About this task: Reduce the material below to its lines containing "periodic".

========================================

Simulation summary

Formula & Space group & Case & Theory & Remark & Result \\
\hline
amorphous InGaZnO4 of low density (4.75 g/cm³) & - & O atom (bonded to 3 In and 1 Ga; 2.61 Å from the defect) at interstitial H (charge -1; as H on metal; nearest metals Ga at 1.7 Å, In at 2.0 Å, In at 2.4 Å, In at 3.2 Å and Ga at 3.4 Å) & r2SCAN meta-GGA & not checked against measurements; a learned potential made the glass; usually not the lowest form at this charge; without the cell's charged background, about 0.2 eV higher per unit of positive charge; with the core hole its sign may differ & initial-state O 1s core-level shift (CLS) from the mean O binding energy in the defect-free film 0.29 eV; initial-state O 1s core-level binding energy shift relative to the same atom in the defect-free structure -0.62 eV \\
diamond cubic Si & Fd-3m & C on Si's site next to interstitial F, charge +1, C1 but nearly Cs symmetry, atom: the defect's C, with 4 Si as neighbours & r2SCAN meta-GGA & - & largest eigenvalue of the on-site force-constant matrix (all other atoms held fixed) 17.0 eV/Å²; middle eigenvalue of the on-site force-constant matrix with all other atoms held fixed 14.1 eV/Å²; smallest eigenvalue of the on-site force-constant matrix with all other atoms held fixed 12.2 eV/Å² \\
the gas-phase reaction RuHF4 → RuF3 + HF & - & - & ωB97M(2)//PBE0-D3(BJ) & not checked against measurements; a lower saddle may have been missed & ΔH‡ (298 K), one step 65.6 kJ mol⁻¹ \\
single gas-phase pair of neutral Be and Ru atoms & - & spin-polarized (unrestricted), lowest state found & scalar-relativistic Hartree-Fock & unlike r2SCAN's & 2M_S at R = 1 Å 2; 2M_S at R = 1.8 Å 4 \\
Ti adatom on freestanding 1L β-arsenene & - & - & dielectric-dependent range-separated hybrid r2SCAN & - & stable charge state at midgap Fermi level 0.00 e; highest accessible stable charge state q 1 e; most negative thermodynamically stable charge -1 e \\
adsorbed CH2CH(O)CHCH on Mo(110) & - & - & RPBE//rev-vdW-DF2 & the same calculation in rev-vdW-DF2 missed its lab check & energy of formation from CH4(g), H2O(g) and H2(g) 4.10 eV \\
perovskite SrTiO3 with 1 Si for Ti in 4 formula units & - & stress-free, space group P4/m, pseudocubic axes a ≤ b ≤ c, single domain at 0 K and fixed strain & DFT-LDA & the same calculation in r2SCAN+rVV10 missed its lab check; omits the quantum motion that keeps real SrTiO3 non-polar & orientationally averaged static dielectric constant 84.7; static dielectric tensor component εaa 92.3; zero-frequency dielectric constant for E ∥ b 92.3; static εr along c 69.5 \\
Rh in place of one Ni atom 1.7 Å below the Ni/Si-terminated NiSi(111) surface & - & axes b < a < c & rev-vdW-DF2 & this method missed its lab check on pure metals & ΔE for host + Rh(s) → host with Rh replacing one Ni + Ni(s, ferromagnetic) -0.48 eV; energy change on moving the impurity to this site from an equivalent site 4.0 Å below the surface -0.04 eV \\
W(110) with a (2×1) overlayer of 0.5 ML O in threefold hollow sites & - & reaction H2 → H* + H* (with one H going to the surface's O), 1.13 nm² periodic slab model & r2SCAN+rVV10 & - & d(H–O) of the new bond in the product 0.96 angstrom \\
formation of [NbO(C4H4O6)(OH)2]⁻ from aqueous [Nb(C4H4O6)(OH)3(H2O)] with release of H2O and H⁺ & - & ligand, in any protonation state: L-tartrate & ωB97M-V/SMD//B3LYP-D4 with 12 explicit outer waters & this method missed its lab check; the method's mean absolute error on like measurements is 1.6 log units & pKa value at 25 °C 3.1; standard Gibbs energy of reaction (ΔrG°) at 25 °C 18.0 kJ mol⁻¹ \\
dissociation of SiH3OCH(CH2N(CH3)2)(CH3)* into dmap* and SiH3* on the Ni-terminated δ-Ni2Si(100) surface (axes b < a < c) & - & dmap: 1-dimethylamino-2-propoxide & r2SCAN+rVV10//rev-vdW-DF2 & not checked against measurements & ΔE_rxn (species adsorbed separately) -0.14 eV \\
tetragonal (P42/nmc) Hf0.5Zr0.5O2 with Be on 3.12% of the cation sites and compensating vacancies on 1.56% of the O sites & - & stress-free, one quasi-random Zr16Hf15BeO63 cell & r2SCAN+rVV10 & this method missed its lab check & energy relative to the polar orthorhombic Pca2_1 phase 18.0 meV per formula unit \\
L21 MgNi2Sn & - & - & DFT (PBEsol) & not checked against measurements & ballistic-limit conductance per cross-sectional area, current crossing the (001) plane 0.915 ×10¹⁵ S/m²; ballistic-limit conductance per cross-sectional area, current crossing the (110) plane 0.921 ×10¹⁵ S/m²; ballistic-limit conductance per cross-sectional area, current crossing the (111) plane 0.940 ×10¹⁵ S/m²; orientation-averaged ballistic conductance per unit area 0.923 ×10¹⁵ S/m² \\
H_O substitutional defect in an Mo(110)/amorphous Al2O3/Mo(110) metal-insulator-metal stack & - & 3-fold Al-coordinated site in a-Al2O3, 8.8 Å from the electrode's outermost plane at interface 1, 8.9×10¹³ cm⁻² & LAK & one site in one model; the defect moves or rebonds away from this site & charge state at the electrode Fermi level 1 e \\
wurtzite-type AlN with indium substituted on 25% of the cation sites & - & stress-free, Al36In12N48 SQS supercell, one configuration & r2SCAN meta-GGA & the same calculation in r2SCAN+rVV10 missed its lab check & high-frequency relative permittivity ε∞ perpendicular to c 4.78; high-frequency dielectric constant parallel to the c axis 4.99 \\
Cl in place of one Pt atom 4.0 Å below the Si-terminated PtSi(011) surface & - & axes b < a < c, Cl relaxes off the site & RPBE on rescaled rev-vdW-DF2 geometries & the same calculation in rev-vdW-DF2 missed its lab check on pure metals; metastable, as a structure with a displaced host atom lies lower & reaction energy for substituting Cl for Pt, consuming HCl(g) and yielding ½ H2(g) and Pt(s) 4.92 eV \\
Si substituting for Hf at a (011)-oriented head-to-tail 90° domain wall in ferroelectric orthorhombic HfO2 (Pca21) & - & (a,c,b) twin with b and c interchanged, q = 0, defect site (0.5, 0.5, 0) in the nonpolar reference cell, 1 defect per 74 Å² of DW, DW migration with each O staying inside its cation tetrahedron & HSE06 on r2SCAN+rVV10 geometries & not checked against measurements & energy barrier for moving the defect-free domain wall over the same wall area 0.060 eV \\
reaction of aqueous OH⁻ with Si(SiH3)3-Cl (a cluster model of Si after halogen etching) that breaks the Si-Cl bond & - & extra explicit H2O: 3, etchant: 1 mol/L, pathway: direct, no adduct & ωB97M-V/SMD//B3LYP-D4 & this method missed its lab check & electronic energy of the reactant complex relative to the isolated reactants -27.2 kJ mol⁻¹; electronic energy of the transition state relative to the separated reactants (Si-O forms, Si-Cl breaks and 2 H transfers) -24.9 kJ/mol; electronic energy of the exit-channel complex relative to the separated-reactant asymptote -141.1 kJ mol⁻¹ \\
T-phase (P4mm) BaTiO3 (001) layer between two grounded Pd (001) contacts & - & 16 cation planes thick, ending in TiO2 below and BaO above, fcc Pd strained to fit the film, abrupt single-domain model, polarized toward the top interface, planes counted from the interface that the polarization points away from & r2SCAN+rVV10 & not checked against measurements & PDOS of cation plane 7 at the Fermi level 8.7e-06 per eV per cation; PDOS of cation plane 8 at the Fermi level 1.2e-07 per eV per cation; PDOS of cation plane 9 at the Fermi level 2e-06 per eV per cation; PDOS of cation plane 10 at the Fermi level 4.2e-08 per eV per cation; PDOS of cation plane 11 at the Fermi level 3.1e-05 per eV per cation; PDOS of cation plane 12 at the Fermi level 1.8e-06 per eV per cation \\
the reaction CH3CH2CH2CH3* → CH3CH2CH2CH2* + H* on Si-terminated NbSi2(10-12) & - & - & rev-vdW-DF2 & the surface itself rearranges & r(C···H) of the scissile bond in the transition structure 1.66 angstrom; ν_imag of the transition state (magnitude, slab frozen) 921 1/cm; Bader charge on the adsorbate in the transition state (net) -0.48 e; ZPE correction to Ea,fwd -0.15 eV \\
OC(O)CC(O)CF2O(ads) → CF2C(O)CC(O)O(ads) + O(ads) on the Cu(111) surface & - & - & optB88-vdW//rev-vdW-DF2 & not checked against measurements & ΔE_rxn (species adsorbed separately) 1.13 eV \\
clean Si(001)-2×1 with a single Sb atom at the nearest non-bonded equivalent surface site & - & reaction PH3(g) → PH2* + H* (dissociative adsorption) at the two atoms of one dimer (bare Si and bare Si), 2.36 nm² simulation cell & rev-vdW-DF2//r2SCAN+rVV10 & r2SCAN+rVV10 missed its lab check on barriers & ETS − E(separated reactants) -0.43 eV; activation energy for the back reaction 1.77 eV \\
reactant complex of the gas-phase protolysis Ni(acac)2 + N2H4 → Ni(NH2NH)(acac) + Hacac & - & triplet; Hacac: acetylacetone (enol), acac: acetylacetonate & ωB97X-D3(BJ) & - & Hirshfeld charge of the first reactant fragment -0.18 e; sum of atomic spin populations over the first reactant 1.95 \\
hydroxylated monoclinic HfO2(-111) surface (2.3 terminal OH/nm², 2.3 bridging OH/nm²) & - & O atom (bonded to C and Si, and to Hf of the surface) of intact adsorbed SiMe3(OMe), adsorbed at an areal density of 0.76/nm² & HSE06 ΔSCF on r2SCAN+rVV10 geometries & not checked against measurements; at best metastable, as a reacted form is lower & core-level O 1s binding-energy shift (relative to O bonded to C and Si in gaseous SiMe3(OMe)) 0.56 eV \\
GaAs(110) (clean surface) & - & etch step HF(g) → F (on 1 Ga) + H (on 1 As) (HF splitting its H-F bond, starting over Ga and As), lateral cell size: 1.35 nm² & HSE06-D3(BJ)//r2SCAN+rVV10 & not checked against measurements & E_act (adsorbed reactants → TS) 0.43 eV; energy of the transition state with respect to the infinitely separated reactants -0.06 eV; energy barrier for the reverse reaction 0.49 eV \\
gallium zinc oxide (amorphous, 5 Ga per 1 Zn) & - & Ga atom (bonded to 4 O; 3.26 Å from the defect) at an O vacancy (charge +2; the missing O was bonded to 1 Ga and 2 Zn; nearest metals Ga at 2.3 Å, Zn at 2.9 Å, Ga at 2.9 Å, Zn at 2.9 Å and Ga at 3.3 Å) & HSE06 on r2SCAN geometries & such values missed their lab check; a learned potential made the glass; the sign means little, as η is near 1 & ⁷¹Ga QCC (C_Q) -16.0 MHz \\
fluorinated α-Al2O3 (0001) surface with an F coverage of 10.2 nm⁻² & - & reaction Al(Me2amd)2* + F* → Al vacancy + AlF(Me2amd)2(g) (Me2amd = N,N'-dimethylacetamidinate) at a top Al atom (originally bonded to 3 F and 3 O), 1.37 nm² supercell with the surface rebuilt & RPBE//r2SCAN+rVV10 & not checked against measurements; the starting site has a lower form; the surface has many rebuilt forms, and lower ones may exist & desorption energy of the volatile etch product 2.40 eV \\
aniline adsorbed on dried amorphous SiO2, with strained, exposed Si and 1.4 free OH per nm² & - & non-dissociative adsorption, θ = 0.69 nm⁻² & RPBE-D3//r2SCAN+rVV10 & the same calculation in r2SCAN+rVV10 missed its lab check; one small patch, and a learned potential made the glass; the surface is metastable, as it has a lower form & E_ads (negative for stable adsorption) -1.61 eV \\
w-aluminum nitride & - & Al-site Ti (Ti(Al)), charge-state-specific ground-state geometry & HSE06 hybrid DFT & not checked against measurements & CTL (+1/0) referenced to the valence band edge, cell volume changed hydrostatically by -1.5% 3.592 eV; CTL (+1/0) referenced to the valence band edge, cell volume changed hydrostatically by +1.5% 3.509 eV; CTL (+1/0) referenced to the valence band edge, -2% in-plane biaxial strain on (001) 3.841 eV; CTL (+1/0) referenced to the valence band edge, +2% in-plane biaxial strain on (001) 3.252 eV; (+1/0) charge transition level above the VBM at -1% strain under uniaxial stress along [100], most favorable defect orientation 3.595 eV; (+1/0) charge transition level above the VBM at +1% strain under uniaxial stress along [100], most favorable defect orientation 3.486 eV \\
2H-WS2 (P63/mmc) with As on 2.08% of the S sites (7.7×10²⁰ cm⁻³) & - & bulk layered crystal, periodic array of neutral dopants, at the undoped r2SCAN+rVV10 lattice, no spin-orbit coupling & LAK on r2SCAN+rVV10 geometries & the same calculation in HSE06 missed its lab check & optical effective mass of holes m*_opt 0.799 mₑ; unscreened plasma energy ħω_p 1.15 eV \\
Ti on Hf's site in a stack of amorphous HfO2 and amorphous SiO2 between TiN(001) electrodes with 1.7 more O per nm² & - & 2.1 Å from the outermost electrode plane at interface 1 (with a-HfO2), site bonded to 1 N and 6 O, 8.6×10¹³ cm⁻² & DFT (PBEsol) & one site in one model; includes a wider rearrangement of the stack; not checked against measurements & formation energy at the electrode's Fermi level (against hcp Ti and hcp Hf) 0.40 eV \\
atomic hydrogen adsorbed on the silicon-terminated (111) surface of CoSi2 & - & hydrogen coverage of 2.0 nm⁻², most stable position & BEEF-vdW on rescaled rev-vdW-DF2 geometries & the same calculation in rev-vdW-DF2 missed its lab check on pure metals; the thin clean slab is slightly more stable with its upper planes slid & E_ads(H) vs. ½ H2(g) (exothermic if < 0) -0.21 eV \\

========================================

Output for this task:
W(110) with a (2×1) overlayer of 0.5 ML O in threefold hollow sites & - & reaction H2 → H* + H* (with one H going to the surface's O), 1.13 nm² periodic slab model & r2SCAN+rVV10 & - & d(H–O) of the new bond in the product 0.96 angstrom \\
2H-WS2 (P63/mmc) with As on 2.08% of the S sites (7.7×10²⁰ cm⁻³) & - & bulk layered crystal, periodic array of neutral dopants, at the undoped r2SCAN+rVV10 lattice, no spin-orbit coupling & LAK on r2SCAN+rVV10 geometries & the same calculation in HSE06 missed its lab check & optical effective mass of holes m*_opt 0.799 mₑ; unscreened plasma energy ħω_p 1.15 eV \\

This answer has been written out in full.